What the task asks: Output exactly the lines that run from the top of the entries to the line holding "Al2Te4O11 (P21/c), relaxed", including both of those lines.

Collected data entries
----

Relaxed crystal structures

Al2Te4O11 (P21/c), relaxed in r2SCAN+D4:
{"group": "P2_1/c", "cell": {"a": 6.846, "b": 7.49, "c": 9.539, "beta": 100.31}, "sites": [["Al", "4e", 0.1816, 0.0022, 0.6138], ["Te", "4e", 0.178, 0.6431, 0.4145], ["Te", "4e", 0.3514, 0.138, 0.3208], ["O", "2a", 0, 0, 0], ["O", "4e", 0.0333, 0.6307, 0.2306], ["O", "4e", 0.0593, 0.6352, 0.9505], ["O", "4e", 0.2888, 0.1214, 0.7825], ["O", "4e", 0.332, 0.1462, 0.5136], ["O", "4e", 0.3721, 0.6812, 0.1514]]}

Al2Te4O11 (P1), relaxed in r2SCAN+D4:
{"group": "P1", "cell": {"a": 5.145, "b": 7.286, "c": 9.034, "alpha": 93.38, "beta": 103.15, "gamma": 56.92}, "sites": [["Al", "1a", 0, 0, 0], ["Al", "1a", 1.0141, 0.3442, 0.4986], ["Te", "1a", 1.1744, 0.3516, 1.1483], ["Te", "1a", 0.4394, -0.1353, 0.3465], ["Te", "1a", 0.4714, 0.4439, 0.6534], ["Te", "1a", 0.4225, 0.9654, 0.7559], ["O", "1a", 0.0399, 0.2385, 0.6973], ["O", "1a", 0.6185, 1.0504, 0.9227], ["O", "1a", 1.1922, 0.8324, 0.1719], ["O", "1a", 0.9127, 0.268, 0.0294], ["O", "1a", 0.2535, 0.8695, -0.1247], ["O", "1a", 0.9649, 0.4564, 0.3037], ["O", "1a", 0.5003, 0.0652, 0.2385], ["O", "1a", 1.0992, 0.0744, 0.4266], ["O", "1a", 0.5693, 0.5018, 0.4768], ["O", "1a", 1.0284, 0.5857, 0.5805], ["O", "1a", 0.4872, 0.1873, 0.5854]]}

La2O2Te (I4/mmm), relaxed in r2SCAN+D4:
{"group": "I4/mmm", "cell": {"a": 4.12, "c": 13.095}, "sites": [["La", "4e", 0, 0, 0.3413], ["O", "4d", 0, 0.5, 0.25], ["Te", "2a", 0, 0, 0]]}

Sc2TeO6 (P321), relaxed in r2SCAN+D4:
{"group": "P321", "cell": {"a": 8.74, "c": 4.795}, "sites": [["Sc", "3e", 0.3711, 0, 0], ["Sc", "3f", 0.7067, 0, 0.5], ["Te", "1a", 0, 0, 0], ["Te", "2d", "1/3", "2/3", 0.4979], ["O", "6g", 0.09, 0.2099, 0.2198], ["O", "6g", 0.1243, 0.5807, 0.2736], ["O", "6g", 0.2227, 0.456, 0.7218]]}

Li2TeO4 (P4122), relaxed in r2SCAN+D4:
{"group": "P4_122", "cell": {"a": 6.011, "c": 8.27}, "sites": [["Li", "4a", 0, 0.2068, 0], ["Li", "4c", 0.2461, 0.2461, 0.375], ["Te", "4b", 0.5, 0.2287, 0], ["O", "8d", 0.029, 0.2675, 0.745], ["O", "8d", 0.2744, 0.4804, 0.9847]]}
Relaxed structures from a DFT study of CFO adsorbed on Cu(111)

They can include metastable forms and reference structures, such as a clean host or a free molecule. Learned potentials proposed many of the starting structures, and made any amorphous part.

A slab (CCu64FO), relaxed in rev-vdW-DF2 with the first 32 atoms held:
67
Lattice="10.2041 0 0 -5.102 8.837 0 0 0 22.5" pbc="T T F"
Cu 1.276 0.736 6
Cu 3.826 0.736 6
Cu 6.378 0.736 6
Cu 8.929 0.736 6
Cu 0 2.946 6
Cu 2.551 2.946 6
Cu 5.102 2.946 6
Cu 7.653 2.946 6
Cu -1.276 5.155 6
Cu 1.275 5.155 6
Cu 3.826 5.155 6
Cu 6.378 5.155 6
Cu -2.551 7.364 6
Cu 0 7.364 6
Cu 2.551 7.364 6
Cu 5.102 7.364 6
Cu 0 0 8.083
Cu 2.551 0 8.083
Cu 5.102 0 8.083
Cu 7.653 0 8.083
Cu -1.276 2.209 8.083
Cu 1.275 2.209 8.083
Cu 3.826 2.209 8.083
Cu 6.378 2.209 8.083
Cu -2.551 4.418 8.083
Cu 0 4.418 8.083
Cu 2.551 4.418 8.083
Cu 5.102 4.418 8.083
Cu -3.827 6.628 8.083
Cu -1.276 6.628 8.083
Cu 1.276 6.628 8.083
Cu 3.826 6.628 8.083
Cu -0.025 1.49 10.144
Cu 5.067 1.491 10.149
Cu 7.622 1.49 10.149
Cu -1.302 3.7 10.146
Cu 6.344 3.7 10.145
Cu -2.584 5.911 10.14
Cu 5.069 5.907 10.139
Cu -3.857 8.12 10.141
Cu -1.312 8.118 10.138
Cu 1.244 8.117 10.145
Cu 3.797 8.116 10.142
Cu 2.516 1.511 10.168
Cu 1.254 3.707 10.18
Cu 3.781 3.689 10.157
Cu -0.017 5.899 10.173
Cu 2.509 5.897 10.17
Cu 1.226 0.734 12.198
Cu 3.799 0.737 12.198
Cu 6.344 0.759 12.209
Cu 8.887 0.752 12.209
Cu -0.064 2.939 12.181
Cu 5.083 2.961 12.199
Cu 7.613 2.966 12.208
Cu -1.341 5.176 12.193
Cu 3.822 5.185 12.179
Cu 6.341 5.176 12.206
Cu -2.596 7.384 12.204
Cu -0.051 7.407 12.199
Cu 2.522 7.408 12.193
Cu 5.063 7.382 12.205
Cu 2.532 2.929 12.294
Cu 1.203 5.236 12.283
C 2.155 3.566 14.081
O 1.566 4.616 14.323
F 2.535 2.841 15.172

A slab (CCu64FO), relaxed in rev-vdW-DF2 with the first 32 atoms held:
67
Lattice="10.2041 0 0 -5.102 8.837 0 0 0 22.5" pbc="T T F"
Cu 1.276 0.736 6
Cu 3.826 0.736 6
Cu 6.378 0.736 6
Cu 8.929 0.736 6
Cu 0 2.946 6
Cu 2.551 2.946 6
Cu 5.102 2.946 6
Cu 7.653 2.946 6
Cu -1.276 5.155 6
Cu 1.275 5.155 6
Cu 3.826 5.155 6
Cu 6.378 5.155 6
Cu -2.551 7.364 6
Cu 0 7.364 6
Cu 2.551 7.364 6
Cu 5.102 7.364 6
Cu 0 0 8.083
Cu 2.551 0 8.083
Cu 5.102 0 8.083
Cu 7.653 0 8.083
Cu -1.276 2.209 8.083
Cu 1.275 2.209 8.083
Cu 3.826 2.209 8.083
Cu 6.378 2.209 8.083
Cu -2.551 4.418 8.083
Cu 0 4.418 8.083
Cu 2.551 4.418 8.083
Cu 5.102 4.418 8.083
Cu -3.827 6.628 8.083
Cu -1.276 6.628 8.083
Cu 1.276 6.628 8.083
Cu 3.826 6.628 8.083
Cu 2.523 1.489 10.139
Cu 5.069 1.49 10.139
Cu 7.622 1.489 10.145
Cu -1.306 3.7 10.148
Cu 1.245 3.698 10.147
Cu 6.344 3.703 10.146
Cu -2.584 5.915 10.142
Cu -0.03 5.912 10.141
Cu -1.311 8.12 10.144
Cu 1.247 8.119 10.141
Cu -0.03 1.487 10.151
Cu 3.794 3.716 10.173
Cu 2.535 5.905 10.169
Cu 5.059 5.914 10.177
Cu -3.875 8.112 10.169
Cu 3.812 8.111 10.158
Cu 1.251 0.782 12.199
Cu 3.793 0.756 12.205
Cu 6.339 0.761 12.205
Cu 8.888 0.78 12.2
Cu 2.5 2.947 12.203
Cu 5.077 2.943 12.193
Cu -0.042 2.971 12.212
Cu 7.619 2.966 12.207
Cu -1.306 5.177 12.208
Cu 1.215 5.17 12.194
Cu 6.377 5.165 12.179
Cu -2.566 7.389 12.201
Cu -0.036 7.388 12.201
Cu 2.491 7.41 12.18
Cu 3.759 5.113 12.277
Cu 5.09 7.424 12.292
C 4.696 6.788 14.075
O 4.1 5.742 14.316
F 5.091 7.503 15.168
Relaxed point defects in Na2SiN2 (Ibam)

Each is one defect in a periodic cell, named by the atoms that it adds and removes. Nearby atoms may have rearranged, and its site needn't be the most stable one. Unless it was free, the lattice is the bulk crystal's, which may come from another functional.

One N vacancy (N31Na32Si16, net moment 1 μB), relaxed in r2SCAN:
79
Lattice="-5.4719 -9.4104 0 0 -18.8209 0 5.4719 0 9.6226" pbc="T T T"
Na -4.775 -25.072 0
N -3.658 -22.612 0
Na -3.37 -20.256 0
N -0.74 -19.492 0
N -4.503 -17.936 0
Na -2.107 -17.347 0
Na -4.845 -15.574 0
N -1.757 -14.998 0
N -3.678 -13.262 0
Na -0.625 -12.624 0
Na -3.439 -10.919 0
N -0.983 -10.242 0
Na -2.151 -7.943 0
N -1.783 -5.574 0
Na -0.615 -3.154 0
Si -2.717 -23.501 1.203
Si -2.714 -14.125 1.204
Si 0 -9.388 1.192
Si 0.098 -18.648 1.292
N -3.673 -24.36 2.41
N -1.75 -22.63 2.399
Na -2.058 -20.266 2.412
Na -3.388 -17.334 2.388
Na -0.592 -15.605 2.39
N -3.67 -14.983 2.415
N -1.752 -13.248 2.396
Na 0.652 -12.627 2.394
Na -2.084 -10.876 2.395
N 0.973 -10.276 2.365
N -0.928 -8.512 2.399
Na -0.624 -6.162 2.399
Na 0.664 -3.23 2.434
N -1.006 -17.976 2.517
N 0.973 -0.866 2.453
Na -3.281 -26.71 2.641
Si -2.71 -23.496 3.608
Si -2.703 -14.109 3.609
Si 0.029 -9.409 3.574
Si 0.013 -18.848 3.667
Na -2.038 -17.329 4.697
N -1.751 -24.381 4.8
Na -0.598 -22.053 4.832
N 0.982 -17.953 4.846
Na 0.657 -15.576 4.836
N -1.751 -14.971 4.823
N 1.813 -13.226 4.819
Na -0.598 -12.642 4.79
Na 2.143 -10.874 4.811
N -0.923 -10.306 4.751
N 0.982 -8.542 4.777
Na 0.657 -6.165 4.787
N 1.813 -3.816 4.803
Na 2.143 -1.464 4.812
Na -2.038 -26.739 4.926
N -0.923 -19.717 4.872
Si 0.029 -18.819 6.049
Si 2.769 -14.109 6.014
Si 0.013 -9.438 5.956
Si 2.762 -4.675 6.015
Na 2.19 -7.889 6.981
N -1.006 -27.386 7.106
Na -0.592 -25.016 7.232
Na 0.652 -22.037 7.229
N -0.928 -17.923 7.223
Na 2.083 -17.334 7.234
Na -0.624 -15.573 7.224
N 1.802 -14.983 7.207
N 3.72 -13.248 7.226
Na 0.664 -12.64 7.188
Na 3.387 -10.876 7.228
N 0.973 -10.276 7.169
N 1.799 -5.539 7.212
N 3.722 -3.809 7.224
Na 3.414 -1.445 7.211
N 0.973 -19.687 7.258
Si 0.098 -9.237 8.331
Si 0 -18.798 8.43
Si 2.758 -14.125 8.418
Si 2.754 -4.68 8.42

----

Exercise solution:
Relaxed crystal structures

Al2Te4O11 (P21/c), relaxed in r2SCAN+D4:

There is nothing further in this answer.